## Required action
Work through the data and report how many lines include the string "checked", giving the number alone.

## Given data
*** Block opens ***

First-principles data

Compound  System  Functional  Remark  Result
amorphous SiO2 with 4.1 OH per 100 Å² of surface  reaction [C2H3O2]* + HfCp2Me2 → Me* + [C2H3O2]Hf(C5H5)2Me (HfCp2Me2 = bis(cyclopentadienyl)dimethylhafnium) at a full inhibitor layer of acetic acid (bound by AcOH + OH* → C2H3O2* + H2O; 3.4 per nm²), surface cell area 1.45 nm²  r²SCAN+rVV10  not checked against measurements; a higher saddle may lie on the way; an unconfirmed saddle; one patch of a glass that a learned potential made; the slab has a lower form  apparent activation energy relative to the separated reactants 0.30 eV; energy barrier with respect to the adsorbed state 1.10 eV
the gas-phase reaction SeHCl → Se + HCl  -  PBE0-D3(BJ)  not checked against measurements  298 K reaction enthalpy 140.6 kJ/mol; reaction entropy at 298 K and 1 bar 100 J/(mol K)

*** Block closes ***

## Exercise solution
2